• **PROBLEM TO SOLVE**
Tell how many lines of the data below have the string "within" in them. Say nothing more.

• **INPUT DATA**
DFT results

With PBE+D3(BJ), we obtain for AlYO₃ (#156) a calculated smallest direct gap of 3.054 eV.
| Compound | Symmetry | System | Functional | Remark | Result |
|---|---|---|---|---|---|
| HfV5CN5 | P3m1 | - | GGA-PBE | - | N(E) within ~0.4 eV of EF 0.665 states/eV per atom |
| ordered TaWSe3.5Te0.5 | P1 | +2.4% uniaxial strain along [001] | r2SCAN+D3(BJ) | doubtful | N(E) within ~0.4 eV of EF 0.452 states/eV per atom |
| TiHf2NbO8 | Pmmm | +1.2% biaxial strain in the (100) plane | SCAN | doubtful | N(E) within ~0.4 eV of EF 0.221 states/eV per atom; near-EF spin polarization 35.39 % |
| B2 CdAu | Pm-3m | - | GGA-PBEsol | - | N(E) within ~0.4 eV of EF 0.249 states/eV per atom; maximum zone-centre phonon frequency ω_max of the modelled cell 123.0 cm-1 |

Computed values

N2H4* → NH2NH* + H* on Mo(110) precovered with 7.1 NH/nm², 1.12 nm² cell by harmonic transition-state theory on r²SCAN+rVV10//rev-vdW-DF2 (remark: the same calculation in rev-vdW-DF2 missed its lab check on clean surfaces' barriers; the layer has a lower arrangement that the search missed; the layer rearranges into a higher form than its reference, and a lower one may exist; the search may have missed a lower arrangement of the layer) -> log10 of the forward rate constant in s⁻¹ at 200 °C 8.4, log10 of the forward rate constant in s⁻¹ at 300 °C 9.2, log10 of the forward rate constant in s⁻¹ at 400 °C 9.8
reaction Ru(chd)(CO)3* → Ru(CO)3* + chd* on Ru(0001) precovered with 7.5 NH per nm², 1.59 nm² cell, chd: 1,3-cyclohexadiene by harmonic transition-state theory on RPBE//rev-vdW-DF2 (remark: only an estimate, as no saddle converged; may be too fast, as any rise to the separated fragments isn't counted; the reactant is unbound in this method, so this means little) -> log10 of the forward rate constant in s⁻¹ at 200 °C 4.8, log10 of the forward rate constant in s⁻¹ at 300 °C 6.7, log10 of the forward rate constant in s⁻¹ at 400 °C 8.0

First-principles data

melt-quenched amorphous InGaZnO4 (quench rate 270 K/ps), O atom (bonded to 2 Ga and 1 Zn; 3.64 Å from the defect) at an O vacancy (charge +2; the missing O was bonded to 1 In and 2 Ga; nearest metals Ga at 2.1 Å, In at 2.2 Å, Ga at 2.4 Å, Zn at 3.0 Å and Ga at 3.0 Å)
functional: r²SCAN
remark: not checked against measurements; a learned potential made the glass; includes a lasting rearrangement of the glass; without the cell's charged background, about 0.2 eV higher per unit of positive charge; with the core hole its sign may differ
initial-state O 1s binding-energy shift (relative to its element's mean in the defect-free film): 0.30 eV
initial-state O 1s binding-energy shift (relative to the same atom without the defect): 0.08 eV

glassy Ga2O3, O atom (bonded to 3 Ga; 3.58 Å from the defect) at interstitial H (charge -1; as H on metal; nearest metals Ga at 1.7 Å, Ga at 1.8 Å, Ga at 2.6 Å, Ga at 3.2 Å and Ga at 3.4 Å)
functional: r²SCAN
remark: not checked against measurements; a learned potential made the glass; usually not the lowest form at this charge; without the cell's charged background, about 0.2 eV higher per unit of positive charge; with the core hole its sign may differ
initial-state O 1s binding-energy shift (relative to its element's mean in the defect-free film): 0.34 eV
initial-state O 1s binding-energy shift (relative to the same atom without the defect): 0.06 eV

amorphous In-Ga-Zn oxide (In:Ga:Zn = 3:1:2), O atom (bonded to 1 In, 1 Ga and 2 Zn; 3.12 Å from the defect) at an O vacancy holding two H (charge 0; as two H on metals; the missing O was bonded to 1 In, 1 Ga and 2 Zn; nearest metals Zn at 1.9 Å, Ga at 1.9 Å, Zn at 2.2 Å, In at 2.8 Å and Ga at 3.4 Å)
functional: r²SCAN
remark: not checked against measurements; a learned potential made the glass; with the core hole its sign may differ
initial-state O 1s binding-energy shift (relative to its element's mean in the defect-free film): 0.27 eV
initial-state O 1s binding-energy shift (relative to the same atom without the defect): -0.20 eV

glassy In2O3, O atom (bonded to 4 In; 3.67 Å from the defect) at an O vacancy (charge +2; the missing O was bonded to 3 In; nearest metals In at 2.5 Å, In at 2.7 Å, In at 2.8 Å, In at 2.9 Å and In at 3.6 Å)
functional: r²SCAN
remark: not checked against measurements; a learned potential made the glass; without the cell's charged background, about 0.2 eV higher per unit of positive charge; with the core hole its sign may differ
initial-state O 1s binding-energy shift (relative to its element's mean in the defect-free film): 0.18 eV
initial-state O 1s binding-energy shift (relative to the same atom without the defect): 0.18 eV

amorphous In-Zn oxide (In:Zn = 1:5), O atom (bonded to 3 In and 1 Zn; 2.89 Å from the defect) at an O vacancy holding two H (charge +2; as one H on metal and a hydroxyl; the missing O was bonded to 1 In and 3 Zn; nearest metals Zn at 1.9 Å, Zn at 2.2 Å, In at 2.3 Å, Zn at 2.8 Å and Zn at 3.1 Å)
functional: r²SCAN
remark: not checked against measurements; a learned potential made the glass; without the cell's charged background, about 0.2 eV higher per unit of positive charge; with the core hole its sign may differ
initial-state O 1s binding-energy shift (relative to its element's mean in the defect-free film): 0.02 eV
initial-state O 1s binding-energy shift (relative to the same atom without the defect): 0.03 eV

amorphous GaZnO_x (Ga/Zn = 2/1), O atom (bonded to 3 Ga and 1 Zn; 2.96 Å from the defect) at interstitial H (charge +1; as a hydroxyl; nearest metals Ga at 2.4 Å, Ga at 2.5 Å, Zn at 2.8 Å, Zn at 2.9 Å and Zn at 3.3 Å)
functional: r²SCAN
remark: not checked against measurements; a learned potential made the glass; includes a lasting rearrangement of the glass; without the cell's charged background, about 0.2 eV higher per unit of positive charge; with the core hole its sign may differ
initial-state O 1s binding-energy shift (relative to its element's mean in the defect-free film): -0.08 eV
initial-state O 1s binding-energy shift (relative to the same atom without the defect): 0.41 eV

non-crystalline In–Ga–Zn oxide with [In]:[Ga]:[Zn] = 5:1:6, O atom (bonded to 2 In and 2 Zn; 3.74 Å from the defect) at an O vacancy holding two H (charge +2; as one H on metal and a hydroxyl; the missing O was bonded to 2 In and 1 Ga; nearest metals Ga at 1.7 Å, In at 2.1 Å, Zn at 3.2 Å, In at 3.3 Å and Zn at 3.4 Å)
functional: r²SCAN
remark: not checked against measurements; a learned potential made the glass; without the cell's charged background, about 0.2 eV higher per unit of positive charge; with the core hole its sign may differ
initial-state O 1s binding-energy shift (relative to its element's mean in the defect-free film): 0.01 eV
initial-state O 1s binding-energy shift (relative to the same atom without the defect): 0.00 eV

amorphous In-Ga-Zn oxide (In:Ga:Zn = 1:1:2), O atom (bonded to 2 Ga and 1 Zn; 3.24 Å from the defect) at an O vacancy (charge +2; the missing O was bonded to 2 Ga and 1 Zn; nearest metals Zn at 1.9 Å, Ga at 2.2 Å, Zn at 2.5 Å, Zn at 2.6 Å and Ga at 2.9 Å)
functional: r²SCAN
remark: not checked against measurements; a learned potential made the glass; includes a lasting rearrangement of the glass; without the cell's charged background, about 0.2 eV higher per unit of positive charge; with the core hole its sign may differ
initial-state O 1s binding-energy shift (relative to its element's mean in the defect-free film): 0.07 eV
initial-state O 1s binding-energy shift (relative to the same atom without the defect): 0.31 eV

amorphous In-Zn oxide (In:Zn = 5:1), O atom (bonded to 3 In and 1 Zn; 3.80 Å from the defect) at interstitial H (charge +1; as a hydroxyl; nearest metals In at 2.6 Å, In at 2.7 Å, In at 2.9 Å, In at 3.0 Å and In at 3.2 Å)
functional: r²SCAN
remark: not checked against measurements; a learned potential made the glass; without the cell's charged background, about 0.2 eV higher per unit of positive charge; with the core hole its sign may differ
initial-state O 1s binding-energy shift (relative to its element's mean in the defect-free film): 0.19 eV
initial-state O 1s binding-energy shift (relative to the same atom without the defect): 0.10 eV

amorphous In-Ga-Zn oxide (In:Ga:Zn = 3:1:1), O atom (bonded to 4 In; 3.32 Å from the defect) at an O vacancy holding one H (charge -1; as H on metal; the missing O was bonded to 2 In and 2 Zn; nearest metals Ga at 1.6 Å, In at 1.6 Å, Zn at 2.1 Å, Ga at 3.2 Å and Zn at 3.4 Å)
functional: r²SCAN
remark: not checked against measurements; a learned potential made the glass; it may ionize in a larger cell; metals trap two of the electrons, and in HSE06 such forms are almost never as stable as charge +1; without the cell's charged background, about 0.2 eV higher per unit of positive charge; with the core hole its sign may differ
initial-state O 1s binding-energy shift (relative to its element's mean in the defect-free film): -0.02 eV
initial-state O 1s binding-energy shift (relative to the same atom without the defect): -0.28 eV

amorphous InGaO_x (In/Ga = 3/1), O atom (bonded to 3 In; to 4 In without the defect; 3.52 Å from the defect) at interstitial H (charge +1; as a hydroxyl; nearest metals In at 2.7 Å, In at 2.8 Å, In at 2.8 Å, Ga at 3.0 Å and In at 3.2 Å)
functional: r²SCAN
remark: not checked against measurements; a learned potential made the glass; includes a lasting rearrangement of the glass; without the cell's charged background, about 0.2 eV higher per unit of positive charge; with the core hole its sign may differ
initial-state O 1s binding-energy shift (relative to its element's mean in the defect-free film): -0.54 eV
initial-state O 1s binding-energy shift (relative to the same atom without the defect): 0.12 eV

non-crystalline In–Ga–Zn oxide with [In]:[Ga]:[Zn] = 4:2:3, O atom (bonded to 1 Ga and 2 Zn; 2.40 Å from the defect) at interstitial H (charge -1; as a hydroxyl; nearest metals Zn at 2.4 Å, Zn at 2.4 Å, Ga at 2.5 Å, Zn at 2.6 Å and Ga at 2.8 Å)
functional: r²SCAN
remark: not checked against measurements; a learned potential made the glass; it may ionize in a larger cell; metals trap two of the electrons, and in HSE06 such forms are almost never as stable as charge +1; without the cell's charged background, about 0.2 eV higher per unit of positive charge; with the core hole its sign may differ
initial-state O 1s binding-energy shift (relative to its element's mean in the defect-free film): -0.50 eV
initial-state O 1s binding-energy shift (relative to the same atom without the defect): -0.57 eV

• **ANSWER SECTION**
4